# [TASK BRIEF]
Pick out all lines of the entries that include the word "When" and copy them.

START DATA

Calculated properties

When a Si vacancy near the interface of SiO2 on Si(110) (1.0 Å into the Si from interface 1, at a site bonded to 1 O + 3 Si) is calculated with HISS (remark: one site in one model; shallow levels aren't counted; includes a wider rearrangement of the stack), the stable charge with the Fermi level at the VBM of Si is 1 e and the stable charge with the Fermi level at the CBM of Si is -1 e.
When a Si dangling bond (two Si and one O back bonds) near the interface of La-doped HfO2/SiO2/Si(001) (depth 0.5 Å in the Si, upper (001) face against SiO2, interface 1) is calculated with HISS (remark: one site in one model; shallow levels aren't counted), the stable charge with the Fermi level at the VBM of Si is 1 e and the stable charge with the Fermi level at the CBM of Si is 0.00 e.
We ran r2SCAN on the H interstitial near the interfaces of a Hf0.5Zr0.5O2/SiO2/Si(001) gate stack (1.4 Å into the amorphous Hf0.5Zr0.5O2 from interface 3, the second interface of SiO2 with Hf0.5Zr0.5O2, bonded to 1 O at charge +1, bonded to 1 Hf + 1 Zr at charge -1) (remark: one site in one model; shallow levels aren't counted) and found that its stable charge with the Fermi level at the VBM of Si is 1 e and its stable charge with the Fermi level at the CBM of Si is -1 e.
We ran TASK on a Si dangling bond (backed by three Si, a model of the Pb1 centre) with B in place of the Si near the interface of Si4O5N2 on Si(001) (1.1 Å into the Si from interface 2) (remark: one site in one model; shallow levels aren't counted) and found that its stable charge with the Fermi level at the VBM of Si is 0.00 e and its stable charge with the Fermi level at the CBM of Si is -1 e.
When an N vacancy with added F near the interface of Si3N4 on Si(001) (0.1 Å into the Si from interface 1) is calculated with HISS (remark: one site in one model; shallow levels aren't counted), the stable charge with the Fermi level at the VBM of Si is 2 e and the stable charge with the Fermi level at the CBM of Si is 0.00 e.
When a Si vacancy near the interface of HfO2 on Si(001) (1.7 Å into the Si from interface 1, the upper (001) face of Si against HfO2, at a site bonded to 4 Si) is calculated with TASK (remark: one site in one model; shallow levels aren't counted; includes a wider rearrangement of the stack; the carrier is trapped on other atoms nearby), the stable charge with the Fermi level at the VBM of Si is 1 e and the stable charge with the Fermi level at the CBM of Si is -2 e.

END DATA

# [WRITTEN SOLUTION]
When a Si vacancy near the interface of SiO2 on Si(110) (1.0 Å into the Si from interface 1, at a site bonded to 1 O + 3 Si) is calculated with HISS (remark: one site in one model; shallow levels aren't counted; includes a wider rearrangement of the stack), the stable charge with the Fermi level at the VBM of Si is 1 e and the stable charge with the Fermi level at the CBM of Si is -1 e.
When a Si dangling bond (two Si and one O back bonds) near the interface of La-doped HfO2/SiO2/Si(001) (depth 0.5 Å in the Si, upper (001) face against SiO2, interface 1) is calculated with HISS (remark: one site in one model; shallow levels aren't counted), the stable charge with the Fermi level at the VBM of Si is 1 e and the stable charge with the Fermi level at the CBM of Si is 0.00 e.
When an N vacancy with added F near the interface of Si3N4 on Si(001) (0.1 Å into the Si from interface 1) is calculated with HISS (remark: one site in one model; shallow levels aren't counted), the stable charge with the Fermi level at the VBM of Si is 2 e and the stable charge with the Fermi level at the CBM of Si is 0.00 e.
When a Si vacancy near the interface of HfO2 on Si(001) (1.7 Å into the Si from interface 1, the upper (001) face of Si against HfO2, at a site bonded to 4 Si) is calculated with TASK (remark: one site in one model; shallow levels aren't counted; includes a wider rearrangement of the stack; the carrier is trapped on other atoms nearby), the stable charge with the Fermi level at the VBM of Si is 1 e and the stable charge with the Fermi level at the CBM of Si is -2 e.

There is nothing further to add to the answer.